Read the data, and whenever a line holds the word "hypothetical", report that line.
# # # # # # #
According to ML-r2SCAN+rVV10, the (331) surface of ZnSc2Se4 (space group Fd-3m) has a specific surface energy of 0.79 J m⁻². According to ML-DFT (r2SCAN), the tetragonal TiMoGa(411) surface (space group I4/mmm) has a specific surface energy of 2.21 J m⁻². According to ML-DFT (r2SCAN), the tetragonal PrMn2Ge2(103) surface (space group I4/mmm) has a specific surface energy of 1.03 J m⁻². According to ML-DFT (r2SCAN), the monoclinic ZnBe2S3(22-1) surface (space group Cc) has a specific surface energy of 0.66 J m⁻². At the ML-r2SCAN+rVV10 level, the (110) surface of BaPbSe2 (space group I41/amd) shows a specific surface energy of 0.40 J m⁻². According to ML-DFT (r2SCAN), the orthorhombic Li2BeCl4(001) surface (space group Fddd) has a specific surface energy of 0.14 J m⁻². At the ML-r2SCAN+rVV10 level, the rhombohedral Au2BiSb(0001) surface (space group R-3m) shows a specific surface energy of 0.74 J m⁻². At the ML-r2SCAN+rVV10 level, the monoclinic Y2Zr3Si4(102) surface (space group P21/c) shows a specific surface energy of 1.97 J m⁻².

Estimates from a network trained on simulations for possibly hypothetical materials (not calculations)

[ML-r2SCAN] Y₃Ta₃FeGa₂ [P6̄2m]: ρ·λ = 19.0 ×10⁻¹⁶ Ω m²
[ML-r2SCAN] WZn3 [I4/mmm]: reflection dip wavelength λ_dip = 546 nm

A fitted model's guesses for real and hypothetical materials (not simulated directly)

Calculations on hexagonal Zr(10-10) covered by hexagonal CuScO$_{2}$(11-22), fit 3 with ML-r2SCAN+rVV10 (remark: this method failed a lab check) yield a work of separation of 3.38 J/m². Calculations on cubic ScNiBi(110) covered by cubic CdTe(111)B, fit 2 with ML-r2SCAN+rVV10 (remark: this method failed a lab check) yield a work of separation of 1.31 J/m². Calculations on orthorhombic CaB$_{2}$O$_{4}$(001) covered by cubic Laves phase MgCu$_{2}$(110) with ML-r2SCAN+rVV10 (remark: this method failed a lab check) yield a work of separation of 0.69 J/m². Calculations on tetragonal CuGaS$_{2}$(101) covered by orthorhombic Sc$_{2}$S$_{3}$(001) with ML-r2SCAN+rVV10 (remark: this method failed a lab check) yield a work of separation of 0.74 J/m². With ML-r2SCAN+rVV10, we obtain for orthorhombic YBO$_{3}$(100) covered by orthorhombic perovskite KNbO$_{3}$(010) (remark: this method failed a lab check) a work of separation of 1.52 J/m². Calculations on orthorhombic ScGe(111) covered by D03 LaMg$_{3}$(111) with ML-r2SCAN+rVV10 (remark: this method failed a lab check) yield a work of separation of 1.81 J/m². With ML-r2SCAN+rVV10, we obtain for Pnnm CrB4(100) on P42/mnm CoF2(101) (remark: this method failed a lab check) a work of separation of 2.28 J/m². With ML-r2SCAN+rVV10, we obtain for Pm-3m NiAl(110) on Pmc21 AlInN2(010) [wurtzite (10-10)], fit 2 (remark: this method failed a lab check) a work of separation of 2.29 J/m².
# # # # # # #
- Answer to the problem -
Estimates from a network trained on simulations for possibly hypothetical materials (not calculations)
A fitted model's guesses for real and hypothetical materials (not simulated directly)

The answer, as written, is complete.